# [Instructions for the task]
Only one thing is required: the number of lines in the entries below that contain "atomic".

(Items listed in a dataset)

++++++++++++++++++++

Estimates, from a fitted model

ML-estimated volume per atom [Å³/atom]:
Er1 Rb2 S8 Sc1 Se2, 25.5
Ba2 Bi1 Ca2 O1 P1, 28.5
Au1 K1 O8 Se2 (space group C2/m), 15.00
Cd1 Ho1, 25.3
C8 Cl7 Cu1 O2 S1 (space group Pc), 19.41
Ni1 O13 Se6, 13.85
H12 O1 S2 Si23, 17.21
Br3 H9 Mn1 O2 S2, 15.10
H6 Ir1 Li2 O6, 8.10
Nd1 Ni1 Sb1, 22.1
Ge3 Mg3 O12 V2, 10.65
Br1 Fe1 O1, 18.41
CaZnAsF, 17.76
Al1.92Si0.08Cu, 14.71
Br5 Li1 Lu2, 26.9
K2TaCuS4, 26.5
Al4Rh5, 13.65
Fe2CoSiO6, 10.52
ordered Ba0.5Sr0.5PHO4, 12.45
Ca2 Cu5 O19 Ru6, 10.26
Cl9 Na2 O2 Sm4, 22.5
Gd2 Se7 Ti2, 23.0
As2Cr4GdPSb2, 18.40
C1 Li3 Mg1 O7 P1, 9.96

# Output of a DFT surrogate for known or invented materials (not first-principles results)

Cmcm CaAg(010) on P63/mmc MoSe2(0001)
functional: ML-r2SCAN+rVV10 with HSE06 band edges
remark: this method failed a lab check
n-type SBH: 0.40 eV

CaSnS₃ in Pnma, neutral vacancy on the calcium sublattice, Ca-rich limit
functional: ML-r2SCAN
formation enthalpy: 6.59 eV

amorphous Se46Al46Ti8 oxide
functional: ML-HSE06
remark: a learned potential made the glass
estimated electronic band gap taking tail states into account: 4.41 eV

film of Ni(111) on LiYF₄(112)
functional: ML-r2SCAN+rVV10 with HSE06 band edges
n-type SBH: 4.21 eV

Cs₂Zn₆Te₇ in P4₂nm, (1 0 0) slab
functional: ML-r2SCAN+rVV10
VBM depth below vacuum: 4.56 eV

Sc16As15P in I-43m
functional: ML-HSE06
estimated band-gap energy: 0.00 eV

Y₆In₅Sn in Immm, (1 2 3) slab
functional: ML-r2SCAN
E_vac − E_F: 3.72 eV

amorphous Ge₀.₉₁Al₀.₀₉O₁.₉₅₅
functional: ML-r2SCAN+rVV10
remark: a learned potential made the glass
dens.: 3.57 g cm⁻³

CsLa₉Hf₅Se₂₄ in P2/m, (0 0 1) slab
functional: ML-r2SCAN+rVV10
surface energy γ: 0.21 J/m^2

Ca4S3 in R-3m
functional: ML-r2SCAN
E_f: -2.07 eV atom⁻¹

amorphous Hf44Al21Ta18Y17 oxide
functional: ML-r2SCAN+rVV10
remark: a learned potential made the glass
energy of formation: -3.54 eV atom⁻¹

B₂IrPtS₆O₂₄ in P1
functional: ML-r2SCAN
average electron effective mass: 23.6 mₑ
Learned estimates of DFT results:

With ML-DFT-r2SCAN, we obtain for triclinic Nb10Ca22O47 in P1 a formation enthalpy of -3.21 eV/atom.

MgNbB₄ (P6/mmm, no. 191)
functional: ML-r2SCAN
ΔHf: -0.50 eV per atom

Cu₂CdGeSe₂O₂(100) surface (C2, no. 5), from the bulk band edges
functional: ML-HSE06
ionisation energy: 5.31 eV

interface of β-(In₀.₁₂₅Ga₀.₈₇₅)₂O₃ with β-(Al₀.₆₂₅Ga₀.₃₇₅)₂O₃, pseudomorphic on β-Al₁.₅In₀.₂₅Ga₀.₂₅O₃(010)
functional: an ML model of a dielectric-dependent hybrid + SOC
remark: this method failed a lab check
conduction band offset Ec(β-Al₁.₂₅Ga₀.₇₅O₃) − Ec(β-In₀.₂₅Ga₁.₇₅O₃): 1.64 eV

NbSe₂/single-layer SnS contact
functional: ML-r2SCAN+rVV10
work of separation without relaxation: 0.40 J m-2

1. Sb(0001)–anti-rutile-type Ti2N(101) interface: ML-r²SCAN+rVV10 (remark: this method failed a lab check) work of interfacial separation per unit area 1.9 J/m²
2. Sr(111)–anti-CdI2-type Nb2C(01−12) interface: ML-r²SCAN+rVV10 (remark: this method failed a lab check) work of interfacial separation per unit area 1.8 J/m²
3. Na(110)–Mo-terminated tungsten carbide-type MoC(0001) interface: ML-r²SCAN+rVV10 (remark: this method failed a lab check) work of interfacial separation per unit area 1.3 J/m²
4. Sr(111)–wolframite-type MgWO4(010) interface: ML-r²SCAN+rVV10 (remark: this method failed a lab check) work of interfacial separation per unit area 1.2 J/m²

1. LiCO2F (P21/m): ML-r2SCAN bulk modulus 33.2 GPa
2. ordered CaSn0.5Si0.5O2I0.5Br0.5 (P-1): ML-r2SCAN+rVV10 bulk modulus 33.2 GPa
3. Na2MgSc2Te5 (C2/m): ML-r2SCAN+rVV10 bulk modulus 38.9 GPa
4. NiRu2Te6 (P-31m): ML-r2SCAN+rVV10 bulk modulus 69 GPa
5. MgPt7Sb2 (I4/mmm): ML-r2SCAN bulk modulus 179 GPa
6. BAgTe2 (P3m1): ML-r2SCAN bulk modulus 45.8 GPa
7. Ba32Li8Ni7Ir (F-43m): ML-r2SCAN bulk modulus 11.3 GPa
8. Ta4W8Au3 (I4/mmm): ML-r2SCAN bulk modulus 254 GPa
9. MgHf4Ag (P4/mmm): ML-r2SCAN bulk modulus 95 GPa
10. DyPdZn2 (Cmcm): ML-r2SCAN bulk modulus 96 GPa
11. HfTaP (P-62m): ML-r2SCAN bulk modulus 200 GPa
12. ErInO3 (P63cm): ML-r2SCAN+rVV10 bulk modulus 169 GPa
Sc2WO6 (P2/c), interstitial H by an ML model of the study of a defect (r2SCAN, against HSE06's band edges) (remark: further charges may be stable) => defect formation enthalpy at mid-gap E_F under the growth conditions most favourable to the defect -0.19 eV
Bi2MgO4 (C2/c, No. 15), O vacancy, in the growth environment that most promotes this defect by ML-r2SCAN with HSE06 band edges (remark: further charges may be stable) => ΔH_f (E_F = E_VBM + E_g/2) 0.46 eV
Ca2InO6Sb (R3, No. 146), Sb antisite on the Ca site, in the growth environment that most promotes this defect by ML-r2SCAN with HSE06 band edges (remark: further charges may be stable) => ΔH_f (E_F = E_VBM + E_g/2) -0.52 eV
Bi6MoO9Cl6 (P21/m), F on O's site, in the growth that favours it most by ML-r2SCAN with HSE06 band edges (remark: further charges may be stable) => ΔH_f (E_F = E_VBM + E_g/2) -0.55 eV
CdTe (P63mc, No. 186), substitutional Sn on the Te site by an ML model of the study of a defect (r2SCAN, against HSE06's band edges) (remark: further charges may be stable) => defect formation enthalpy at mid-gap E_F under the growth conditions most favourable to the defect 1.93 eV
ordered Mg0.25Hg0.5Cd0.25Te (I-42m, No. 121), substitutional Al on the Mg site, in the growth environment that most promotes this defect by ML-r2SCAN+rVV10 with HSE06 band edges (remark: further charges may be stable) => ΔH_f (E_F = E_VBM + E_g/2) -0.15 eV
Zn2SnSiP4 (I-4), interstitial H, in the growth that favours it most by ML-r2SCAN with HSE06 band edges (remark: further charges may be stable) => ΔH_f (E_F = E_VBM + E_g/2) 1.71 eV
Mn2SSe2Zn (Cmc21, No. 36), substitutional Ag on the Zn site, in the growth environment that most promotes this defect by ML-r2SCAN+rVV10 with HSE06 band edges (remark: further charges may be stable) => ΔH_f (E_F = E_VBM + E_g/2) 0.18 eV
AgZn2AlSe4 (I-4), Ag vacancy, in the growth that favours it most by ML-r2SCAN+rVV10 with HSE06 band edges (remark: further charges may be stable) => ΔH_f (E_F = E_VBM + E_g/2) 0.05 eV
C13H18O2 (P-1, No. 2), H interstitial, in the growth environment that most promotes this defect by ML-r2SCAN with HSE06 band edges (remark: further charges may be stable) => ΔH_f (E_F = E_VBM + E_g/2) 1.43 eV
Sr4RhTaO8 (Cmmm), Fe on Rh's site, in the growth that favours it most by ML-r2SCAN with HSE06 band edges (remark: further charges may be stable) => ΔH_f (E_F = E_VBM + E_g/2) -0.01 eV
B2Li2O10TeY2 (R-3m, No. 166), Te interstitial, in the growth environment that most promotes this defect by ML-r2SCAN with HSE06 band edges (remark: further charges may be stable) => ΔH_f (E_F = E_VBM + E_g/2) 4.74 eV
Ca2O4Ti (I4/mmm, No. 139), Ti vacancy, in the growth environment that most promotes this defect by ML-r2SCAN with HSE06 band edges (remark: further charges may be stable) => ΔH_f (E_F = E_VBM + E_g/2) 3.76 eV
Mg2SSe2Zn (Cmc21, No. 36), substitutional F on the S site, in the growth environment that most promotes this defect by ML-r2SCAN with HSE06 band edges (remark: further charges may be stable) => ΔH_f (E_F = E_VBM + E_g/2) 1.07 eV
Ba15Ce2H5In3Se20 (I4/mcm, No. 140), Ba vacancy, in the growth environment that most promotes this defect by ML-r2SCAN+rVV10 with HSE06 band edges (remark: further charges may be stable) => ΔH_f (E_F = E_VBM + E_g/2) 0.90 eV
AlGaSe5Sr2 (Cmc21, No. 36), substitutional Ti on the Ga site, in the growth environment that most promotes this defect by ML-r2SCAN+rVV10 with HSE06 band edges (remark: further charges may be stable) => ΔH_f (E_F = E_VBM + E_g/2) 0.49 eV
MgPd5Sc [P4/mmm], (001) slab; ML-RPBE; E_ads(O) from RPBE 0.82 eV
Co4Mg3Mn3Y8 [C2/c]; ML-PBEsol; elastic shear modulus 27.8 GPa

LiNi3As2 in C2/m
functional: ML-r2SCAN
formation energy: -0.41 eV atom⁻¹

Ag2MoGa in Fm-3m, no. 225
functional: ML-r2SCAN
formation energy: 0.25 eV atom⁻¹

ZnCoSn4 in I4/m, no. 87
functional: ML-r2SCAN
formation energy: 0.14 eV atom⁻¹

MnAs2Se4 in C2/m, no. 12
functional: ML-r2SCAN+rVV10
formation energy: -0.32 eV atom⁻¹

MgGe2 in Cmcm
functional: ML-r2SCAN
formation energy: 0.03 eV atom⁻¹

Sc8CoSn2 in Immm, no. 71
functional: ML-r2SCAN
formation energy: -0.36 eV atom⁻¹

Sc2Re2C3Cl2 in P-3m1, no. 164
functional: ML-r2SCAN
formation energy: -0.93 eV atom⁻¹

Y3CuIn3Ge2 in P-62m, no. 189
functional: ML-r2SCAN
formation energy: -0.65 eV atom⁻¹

++++++++++++++++++++

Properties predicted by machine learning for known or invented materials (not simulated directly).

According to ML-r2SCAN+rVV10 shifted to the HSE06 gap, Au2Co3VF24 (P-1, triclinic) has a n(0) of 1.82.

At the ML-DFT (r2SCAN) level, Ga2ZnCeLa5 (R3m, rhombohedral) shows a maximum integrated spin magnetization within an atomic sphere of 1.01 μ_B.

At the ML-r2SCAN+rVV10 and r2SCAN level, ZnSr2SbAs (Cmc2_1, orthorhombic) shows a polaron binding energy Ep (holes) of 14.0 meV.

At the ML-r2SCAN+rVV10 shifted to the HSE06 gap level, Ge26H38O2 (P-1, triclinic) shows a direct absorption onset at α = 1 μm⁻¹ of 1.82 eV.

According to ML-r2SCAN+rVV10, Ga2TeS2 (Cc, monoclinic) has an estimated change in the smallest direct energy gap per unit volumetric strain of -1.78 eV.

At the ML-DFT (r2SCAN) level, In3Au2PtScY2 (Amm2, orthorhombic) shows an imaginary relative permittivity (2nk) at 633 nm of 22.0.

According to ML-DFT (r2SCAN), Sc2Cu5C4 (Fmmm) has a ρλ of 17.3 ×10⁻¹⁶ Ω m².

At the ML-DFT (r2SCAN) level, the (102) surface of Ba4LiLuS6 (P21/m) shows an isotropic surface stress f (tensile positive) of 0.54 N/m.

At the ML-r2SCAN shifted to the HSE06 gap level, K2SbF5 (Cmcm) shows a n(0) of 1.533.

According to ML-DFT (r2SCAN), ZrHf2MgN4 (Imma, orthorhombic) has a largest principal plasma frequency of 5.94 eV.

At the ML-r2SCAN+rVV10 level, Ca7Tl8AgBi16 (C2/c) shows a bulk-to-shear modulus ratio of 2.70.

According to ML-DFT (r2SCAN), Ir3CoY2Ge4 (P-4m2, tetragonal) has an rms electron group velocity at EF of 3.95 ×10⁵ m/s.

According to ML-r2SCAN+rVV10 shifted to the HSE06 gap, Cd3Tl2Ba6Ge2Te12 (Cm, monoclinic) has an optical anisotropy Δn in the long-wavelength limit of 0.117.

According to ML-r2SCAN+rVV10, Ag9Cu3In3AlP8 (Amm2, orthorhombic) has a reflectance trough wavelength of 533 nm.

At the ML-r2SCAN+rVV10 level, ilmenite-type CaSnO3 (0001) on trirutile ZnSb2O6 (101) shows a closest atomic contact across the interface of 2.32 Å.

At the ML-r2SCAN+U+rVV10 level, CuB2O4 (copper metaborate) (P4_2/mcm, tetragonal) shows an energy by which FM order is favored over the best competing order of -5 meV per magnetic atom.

++++++++++++++++++++

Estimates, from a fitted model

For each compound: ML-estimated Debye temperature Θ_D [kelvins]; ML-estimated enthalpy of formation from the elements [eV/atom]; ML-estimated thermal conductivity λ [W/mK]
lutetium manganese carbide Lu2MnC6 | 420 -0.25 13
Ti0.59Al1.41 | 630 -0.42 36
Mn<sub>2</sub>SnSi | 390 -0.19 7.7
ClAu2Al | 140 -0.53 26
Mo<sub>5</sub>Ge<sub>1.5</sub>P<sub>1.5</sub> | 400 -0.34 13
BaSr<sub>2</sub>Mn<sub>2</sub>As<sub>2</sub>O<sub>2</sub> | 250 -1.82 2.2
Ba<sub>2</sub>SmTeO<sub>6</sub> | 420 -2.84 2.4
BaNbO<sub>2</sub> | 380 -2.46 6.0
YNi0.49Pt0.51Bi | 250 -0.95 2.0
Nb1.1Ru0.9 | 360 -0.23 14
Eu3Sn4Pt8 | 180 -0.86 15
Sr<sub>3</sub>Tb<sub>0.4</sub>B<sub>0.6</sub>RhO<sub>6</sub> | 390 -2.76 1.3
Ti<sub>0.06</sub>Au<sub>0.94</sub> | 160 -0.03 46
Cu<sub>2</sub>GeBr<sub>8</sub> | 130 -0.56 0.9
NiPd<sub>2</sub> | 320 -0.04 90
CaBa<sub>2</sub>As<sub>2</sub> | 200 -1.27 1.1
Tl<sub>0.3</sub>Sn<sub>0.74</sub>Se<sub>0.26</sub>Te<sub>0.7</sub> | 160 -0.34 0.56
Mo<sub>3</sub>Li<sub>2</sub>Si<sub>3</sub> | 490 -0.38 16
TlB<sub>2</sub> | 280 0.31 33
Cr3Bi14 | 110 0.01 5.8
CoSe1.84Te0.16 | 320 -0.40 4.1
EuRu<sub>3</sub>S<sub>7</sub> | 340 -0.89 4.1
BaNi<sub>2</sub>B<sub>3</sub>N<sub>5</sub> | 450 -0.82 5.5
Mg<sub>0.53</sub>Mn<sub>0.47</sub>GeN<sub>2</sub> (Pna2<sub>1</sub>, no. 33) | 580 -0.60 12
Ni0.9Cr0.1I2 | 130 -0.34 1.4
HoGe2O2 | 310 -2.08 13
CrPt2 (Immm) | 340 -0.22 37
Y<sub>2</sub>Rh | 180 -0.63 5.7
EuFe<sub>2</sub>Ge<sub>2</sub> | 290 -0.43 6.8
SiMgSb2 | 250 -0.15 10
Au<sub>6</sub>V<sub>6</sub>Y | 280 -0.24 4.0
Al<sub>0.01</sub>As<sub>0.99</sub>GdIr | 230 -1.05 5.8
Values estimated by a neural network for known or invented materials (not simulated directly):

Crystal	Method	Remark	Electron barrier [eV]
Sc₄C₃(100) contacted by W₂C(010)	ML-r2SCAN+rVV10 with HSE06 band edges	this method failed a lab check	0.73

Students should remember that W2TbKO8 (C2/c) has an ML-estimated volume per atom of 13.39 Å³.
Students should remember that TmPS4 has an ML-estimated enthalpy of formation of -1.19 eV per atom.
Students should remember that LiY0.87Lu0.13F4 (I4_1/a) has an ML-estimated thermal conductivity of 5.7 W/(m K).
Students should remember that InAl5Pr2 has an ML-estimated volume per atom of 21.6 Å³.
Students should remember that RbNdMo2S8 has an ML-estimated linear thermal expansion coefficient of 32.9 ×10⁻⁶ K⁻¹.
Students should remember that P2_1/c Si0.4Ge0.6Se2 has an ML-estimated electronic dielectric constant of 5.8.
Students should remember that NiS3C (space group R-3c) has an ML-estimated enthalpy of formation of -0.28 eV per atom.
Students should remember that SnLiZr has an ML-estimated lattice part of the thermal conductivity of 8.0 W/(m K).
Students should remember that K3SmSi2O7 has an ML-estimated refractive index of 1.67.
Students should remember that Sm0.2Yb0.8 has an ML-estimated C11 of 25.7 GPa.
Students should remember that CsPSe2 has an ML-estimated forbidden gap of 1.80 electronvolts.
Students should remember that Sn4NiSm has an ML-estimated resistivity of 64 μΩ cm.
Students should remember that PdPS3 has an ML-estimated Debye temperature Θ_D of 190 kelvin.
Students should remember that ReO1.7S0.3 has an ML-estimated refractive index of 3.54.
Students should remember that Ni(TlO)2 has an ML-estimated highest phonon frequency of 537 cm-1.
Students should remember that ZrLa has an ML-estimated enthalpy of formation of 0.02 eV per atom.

++++++++++++++++++++

# [Solution to this problem]
2